Transcribe the lines from the start of the data below through the line with "C 10.936 2.7 0.045", word for word and nothing more.
§
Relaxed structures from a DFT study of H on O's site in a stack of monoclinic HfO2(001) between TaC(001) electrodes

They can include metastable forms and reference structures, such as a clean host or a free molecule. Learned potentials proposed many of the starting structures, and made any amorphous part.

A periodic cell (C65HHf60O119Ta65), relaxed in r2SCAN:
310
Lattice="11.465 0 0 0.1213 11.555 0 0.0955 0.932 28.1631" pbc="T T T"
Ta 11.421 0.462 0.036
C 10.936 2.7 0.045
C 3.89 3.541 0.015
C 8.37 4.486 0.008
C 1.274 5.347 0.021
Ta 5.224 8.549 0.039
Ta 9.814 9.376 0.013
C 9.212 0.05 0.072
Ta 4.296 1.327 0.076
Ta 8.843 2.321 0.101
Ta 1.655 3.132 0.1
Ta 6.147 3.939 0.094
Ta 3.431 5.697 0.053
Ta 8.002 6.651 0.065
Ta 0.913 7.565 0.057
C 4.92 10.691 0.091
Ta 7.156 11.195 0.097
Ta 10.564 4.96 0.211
§
TASK OUTPUT:
Relaxed structures from a DFT study of H on O's site in a stack of monoclinic HfO2(001) between TaC(001) electrodes

They can include metastable forms and reference structures, such as a clean host or a free molecule. Learned potentials proposed many of the starting structures, and made any amorphous part.

A periodic cell (C65HHf60O119Ta65), relaxed in r2SCAN:
310
Lattice="11.465 0 0 0.1213 11.555 0 0.0955 0.932 28.1631" pbc="T T T"
Ta 11.421 0.462 0.036
C 10.936 2.7 0.045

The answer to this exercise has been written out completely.